(Task objective) All lines from the one including "ΔEf: -1.29 eV/atom" to the bottom of the entries below should be repeated exactly, both ends kept.

(Data for review)
DFT results

## SrCuF4 [I4/mcm], (001) surface
r²SCAN+U+rVV10 results
remark: may be polar
specific surface energy: 2.27 J/m^2

## ZnAlSbTe [R3m]
r²SCAN+rVV10 results
volume per atom: 29.0 Å³ per atom

## orthorhombic ZrAu₃(001) surface [Pmmn]
r²SCAN+rVV10 results
WF: 4.65 eV

## tetragonal BaGaBi₂(116) surface [I4/mmm]
r²SCAN+rVV10 results
specific surface energy: 0.51 J/m^2

## rocksalt PbTe, neutral Pb-site vacancy (V(Pb)), lead-rich environment
r²SCAN+rVV10 results
E_f: 2.12 eV

## Sr(SCN)2 [C2/c], (100) surface
r²SCAN results
ionization energy: 6.67 eV

## monoclinic Na₂Ni₃O₅ [C2/m]
r²SCAN+U+rVV10 results
ΔEf: -1.29 eV/atom

## tetragonal LiInO₂
r²SCAN results
net magnetic moment μ: 0.00 μB/atom

## Tm2SnTe [I41/amd]
RPBE results
RPBE adsorption energy of H: 0.32 eV

## Zr3C2 [Fddd]
r²SCAN results
volume per atom: 15.7 Å³ per atom

## Nb4SiC2 [Cmcm]
r²SCAN results
Wulff shape elongation: 1.16
equilibrium crystal shape (ECS) flatness: 1.033
dominant facet family's share of the equilibrium crystal shape (ECS) area: 55 %
mean specific surface energy of the Wulff polyhedron: 2.20 J/m^2
5 nm particle formation energy: -0.412 eV/atom
equilibrium morphology sphericity: 0.89

## orthorhombic Pr₅NiSb₂ [Pbam]
r²SCAN+rVV10 results
shear modulus G: 30 GPa
Young's modulus: 78 GPa

## monoclinic ZnSbO₂Cl(100) surface [P2₁/m]
band alignment in G0W0 (on r²SCAN's bands) results
IP (G0W0): 8.46 eV
G0W0 electron affinity of the most stable surface: 3.85 eV

## cubic ZrCu₄Ag(111) surface [F4̄3m], slab: large
r²SCAN results
Cl adsorption energy (r2SCAN): -1.95 eV
r²SCAN adsorption energy of OH: -1.31 eV
r2SCAN adsorption energy of Cl relative to that of OH: -0.632 eV

## orthorhombic Ge₄Se₉ [Pca2₁], Sb-for-Ge substitution (Sb(Ge))
the study of a defect (r²SCAN+rVV10, against HSE06's band edges) results
defect formation energy at mid-gap under the most favorable growth conditions: 0.93 eV

## Ca5Sn2As6 [Pbam], (100) surface
r²SCAN+rVV10 results
specific surface energy: 0.65 J/m^2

(Solution to this task)
ΔEf: -1.29 eV/atom

## tetragonal LiInO₂
r²SCAN results
net magnetic moment μ: 0.00 μB/atom

## Tm2SnTe [I41/amd]
RPBE results
RPBE adsorption energy of H: 0.32 eV

## Zr3C2 [Fddd]
r²SCAN results
volume per atom: 15.7 Å³ per atom

## Nb4SiC2 [Cmcm]
r²SCAN results
Wulff shape elongation: 1.16
equilibrium crystal shape (ECS) flatness: 1.033
dominant facet family's share of the equilibrium crystal shape (ECS) area: 55 %
mean specific surface energy of the Wulff polyhedron: 2.20 J/m^2
5 nm particle formation energy: -0.412 eV/atom
equilibrium morphology sphericity: 0.89

## orthorhombic Pr₅NiSb₂ [Pbam]
r²SCAN+rVV10 results
shear modulus G: 30 GPa
Young's modulus: 78 GPa

## monoclinic ZnSbO₂Cl(100) surface [P2₁/m]
band alignment in G0W0 (on r²SCAN's bands) results
IP (G0W0): 8.46 eV
G0W0 electron affinity of the most stable surface: 3.85 eV

## cubic ZrCu₄Ag(111) surface [F4̄3m], slab: large
r²SCAN results
Cl adsorption energy (r2SCAN): -1.95 eV
r²SCAN adsorption energy of OH: -1.31 eV
r2SCAN adsorption energy of Cl relative to that of OH: -0.632 eV

## orthorhombic Ge₄Se₉ [Pca2₁], Sb-for-Ge substitution (Sb(Ge))
the study of a defect (r²SCAN+rVV10, against HSE06's band edges) results
defect formation energy at mid-gap under the most favorable growth conditions: 0.93 eV

## Ca5Sn2As6 [Pbam], (100) surface
r²SCAN+rVV10 results
specific surface energy: 0.65 J/m^2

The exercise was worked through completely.